* _Exercise directions_
Exact copies of all the records are the expected output.
[Start of Attachment]
A fitted model's guesses (not calculations):

monoclinic Mg3ZrN2 [No. 12] | ML-DFT (r2SCAN) | bulk resistivity at room temperature 20.0 μΩ cm
tetragonal Fe4Ta3O10 [No. 139] | ML-DFT (r2SCAN) | bulk resistivity at room temperature 76 μΩ cm
cubic Zr3NbN4 [No. 221] | ML-DFT (r2SCAN) | bulk resistivity at room temperature 23.5 μΩ cm
triclinic HfTaMo4 [No. 1] | ML-DFT (PBEsol) | bulk resistivity at room temperature 8.9 μΩ cm
monoclinic CePd3As2 [No. 12] | ML-DFT (r2SCAN) | bulk resistivity at room temperature 116 μΩ cm
hexagonal WNiP2 [No. 194] | ML-PBEsol + spin-orbit coupling | bulk resistivity at room temperature 23.9 μΩ cm
orthorhombic Sc5Br4S [No. 71] | ML-DFT (r2SCAN) | bulk resistivity at room temperature 128 μΩ cm
monoclinic Hf2Nb12Sn3B11 [No. 8] | ML-DFT (r2SCAN) | bulk resistivity at room temperature 29.3 μΩ cm
monoclinic Sr2CaNbO6 [No. 5] | ML-DFT (r2SCAN) | bulk resistivity at room temperature 106 μΩ cm
tetragonal Sc2NbPd9 [No. 123] | ML-DFT (r2SCAN) | bulk resistivity at room temperature 14.7 μΩ cm
MoFeP2 [P63/mmc] | ML-DFT (r2SCAN) | bulk resistivity at room temperature 36.7 μΩ cm
hexagonal RbGe2Ni3 [No. 191] | ML-DFT (r2SCAN) | bulk resistivity at room temperature 20.5 μΩ cm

Task: estimate the ML-r2SCAN result for LiRh5Se8 in #216.
Answer: bulk modulus B 90 GPa

Task: estimate the ML-r²SCAN+U result for CdCoAs2O7 in #15.
Answer: bulk modulus B 100 GPa

Q: What does ML-r²SCAN+rVV10 give for La2PdGe2 in #127?
A: The bulk modulus B is 79 GPa.

Q: What does ML-r2SCAN give for BeAlSi5O2N7 in #1?
A: The bulk modulus B is 211 GPa.

Q: What does ML-r2SCAN give for YNiRu2C in P4/mmm?
A: The bulk modulus B is 209 GPa.

Task: estimate the ML-r2SCAN result for ScAgC6Te2 in #11.
Answer: bulk modulus B 46 GPa

Q: What does ML-r²SCAN+rVV10 give for Ca6La20Y9S5 in #12?
A: The bulk modulus B is 31 GPa.

Task: estimate the ML-r²SCAN+rVV10 result for LaCd3As3 in #194.
Answer: bulk modulus B 59 GPa

Q: What does ML-r2SCAN give for Ca2Sc2O5 in #62?
A: The bulk modulus B is 125 GPa.

Task: estimate the ML-r²SCAN+rVV10 result for MnNb2AlTe8 in P-31m.
Answer: bulk modulus B 27 GPa

Q: What does ML-r2SCAN give for Ni6BaTe2 in I4mm?
A: The bulk modulus B is 81 GPa.

Task: estimate the ML-r²SCAN+rVV10 result for LiScH4SO in C2/m.
Answer: bulk modulus B 33 GPa

Q: What does ML-r2SCAN give for Y6As2Ge3Se in #12?
A: The bulk modulus B is 74 GPa.

Q: What does ML-r2SCAN give for Ca2P2O7 (dicalcium diphosphate) in #12?
A: The bulk modulus B is 97 GPa.

Task: estimate the ML-r2SCAN result for Hf12MgSi2B2Au in #2.
Answer: bulk modulus B 127 GPa

Task: estimate the ML-r2SCAN result for La5Ag2 in #15.
Answer: bulk modulus B 33 GPa

Q: What does ML-r2SCAN give for Zr2Ga2PtAl in #187?
A: The bulk modulus B is 138 GPa.

Task: estimate the ML-r²SCAN+U result for BaSnTaO5 in #15.
Answer: bulk modulus B 94 GPa

Task: estimate the ML-r2SCAN result for Ti3TaC3 in #221.
Answer: bulk modulus B 247 GPa

Task: estimate the ML-r2SCAN result for SrCoRhP2 in #119.
Answer: bulk modulus B 84 GPa

Q: What does ML-r2SCAN give for Ti2MnPt9 in P4/mmm?
A: The bulk modulus B is 247 GPa.

Task: estimate the ML-r2SCAN result for PdHf2N2 in #139.
Answer: bulk modulus B 232 GPa

Task: estimate the ML-r2SCAN result for AgU2AlO6 in #146.
Answer: bulk modulus B 139 GPa

Q: What does ML-r2SCAN give for Mg6Al17V5Fe3 in #38?
A: The bulk modulus B is 93 GPa.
[End of Attachment]
* _Reply to the task_
A fitted model's guesses (not calculations):

monoclinic Mg3ZrN2 [No. 12] | ML-DFT (r2SCAN) | bulk resistivity at room temperature 20.0 μΩ cm
tetragonal Fe4Ta3O10 [No. 139] | ML-DFT (r2SCAN) | bulk resistivity at room temperature 76 μΩ cm
cubic Zr3NbN4 [No. 221] | ML-DFT (r2SCAN) | bulk resistivity at room temperature 23.5 μΩ cm
triclinic HfTaMo4 [No. 1] | ML-DFT (PBEsol) | bulk resistivity at room temperature 8.9 μΩ cm
monoclinic CePd3As2 [No. 12] | ML-DFT (r2SCAN) | bulk resistivity at room temperature 116 μΩ cm
hexagonal WNiP2 [No. 194] | ML-PBEsol + spin-orbit coupling | bulk resistivity at room temperature 23.9 μΩ cm
orthorhombic Sc5Br4S [No. 71] | ML-DFT (r2SCAN) | bulk resistivity at room temperature 128 μΩ cm
monoclinic Hf2Nb12Sn3B11 [No. 8] | ML-DFT (r2SCAN) | bulk resistivity at room temperature 29.3 μΩ cm
monoclinic Sr2CaNbO6 [No. 5] | ML-DFT (r2SCAN) | bulk resistivity at room temperature 106 μΩ cm
tetragonal Sc2NbPd9 [No. 123] | ML-DFT (r2SCAN) | bulk resistivity at room temperature 14.7 μΩ cm
MoFeP2 [P63/mmc] | ML-DFT (r2SCAN) | bulk resistivity at room temperature 36.7 μΩ cm
hexagonal RbGe2Ni3 [No. 191] | ML-DFT (r2SCAN) | bulk resistivity at room temperature 20.5 μΩ cm

Task: estimate the ML-r2SCAN result for LiRh5Se8 in #216.
Answer: bulk modulus B 90 GPa

Task: estimate the ML-r²SCAN+U result for CdCoAs2O7 in #15.
Answer: bulk modulus B 100 GPa

Q: What does ML-r²SCAN+rVV10 give for La2PdGe2 in #127?
A: The bulk modulus B is 79 GPa.

Q: What does ML-r2SCAN give for BeAlSi5O2N7 in #1?
A: The bulk modulus B is 211 GPa.

Q: What does ML-r2SCAN give for YNiRu2C in P4/mmm?
A: The bulk modulus B is 209 GPa.

Task: estimate the ML-r2SCAN result for ScAgC6Te2 in #11.
Answer: bulk modulus B 46 GPa

Q: What does ML-r²SCAN+rVV10 give for Ca6La20Y9S5 in #12?
A: The bulk modulus B is 31 GPa.

Task: estimate the ML-r²SCAN+rVV10 result for LaCd3As3 in #194.
Answer: bulk modulus B 59 GPa

Q: What does ML-r2SCAN give for Ca2Sc2O5 in #62?
A: The bulk modulus B is 125 GPa.

Task: estimate the ML-r²SCAN+rVV10 result for MnNb2AlTe8 in P-31m.
Answer: bulk modulus B 27 GPa

Q: What does ML-r2SCAN give for Ni6BaTe2 in I4mm?
A: The bulk modulus B is 81 GPa.

Task: estimate the ML-r²SCAN+rVV10 result for LiScH4SO in C2/m.
Answer: bulk modulus B 33 GPa

Q: What does ML-r2SCAN give for Y6As2Ge3Se in #12?
A: The bulk modulus B is 74 GPa.

Q: What does ML-r2SCAN give for Ca2P2O7 (dicalcium diphosphate) in #12?
A: The bulk modulus B is 97 GPa.

Task: estimate the ML-r2SCAN result for Hf12MgSi2B2Au in #2.
Answer: bulk modulus B 127 GPa

Task: estimate the ML-r2SCAN result for La5Ag2 in #15.
Answer: bulk modulus B 33 GPa

Q: What does ML-r2SCAN give for Zr2Ga2PtAl in #187?
A: The bulk modulus B is 138 GPa.

Task: estimate the ML-r²SCAN+U result for BaSnTaO5 in #15.
Answer: bulk modulus B 94 GPa

Task: estimate the ML-r2SCAN result for Ti3TaC3 in #221.
Answer: bulk modulus B 247 GPa

Task: estimate the ML-r2SCAN result for SrCoRhP2 in #119.
Answer: bulk modulus B 84 GPa

Q: What does ML-r2SCAN give for Ti2MnPt9 in P4/mmm?
A: The bulk modulus B is 247 GPa.

Task: estimate the ML-r2SCAN result for PdHf2N2 in #139.
Answer: bulk modulus B 232 GPa

Task: estimate the ML-r2SCAN result for AgU2AlO6 in #146.
Answer: bulk modulus B 139 GPa

Q: What does ML-r2SCAN give for Mg6Al17V5Fe3 in #38?
A: The bulk modulus B is 93 GPa.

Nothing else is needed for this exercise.